Work request: Within the records, how many lines hold the word "from"? State that number alone.

===== The records

| compound | symmetry | system | functional | result |
|---|---|---|---|---|
| tetragonal PtPb4 | P4/nbm | (101) surface, 4.4 Å film | DFT-PBEsol | mean NN distance 2.763 angstrom; film thickness t from the outermost nuclear positions 3.532 angstrom; shortest interatomic contact 2.740 angstrom |
| GeO2 | P43212 | (001) surface, 9.1 Å film | DFT-PBE | mean NN distance 1.751 angstrom; film thickness t from the outermost nuclear positions 8.719 angstrom; shortest interatomic contact 1.661 angstrom |
| TaMoCN | P-6m2 | (11-20) surface, 9.0 Å film | DFT-PBEsol | mean NN distance 2.054 angstrom; film thickness t from the outermost nuclear positions 7.803 angstrom; shortest interatomic contact 2.006 angstrom |
| HfSn3Se2S6 | - | two-dimensional (2D) nanosheet | DFT-PBE | mean NN distance 2.615 angstrom; thickness t measured between outermost atomic centres 3.259 angstrom; a 7.481 angstrom; Sn–neighbour distance averaged over the 6 closest atoms 2.642 angstrom; Hf–neighbour distance averaged over the 6 closest atoms 2.590 angstrom |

==========

Reply to the exercise: 3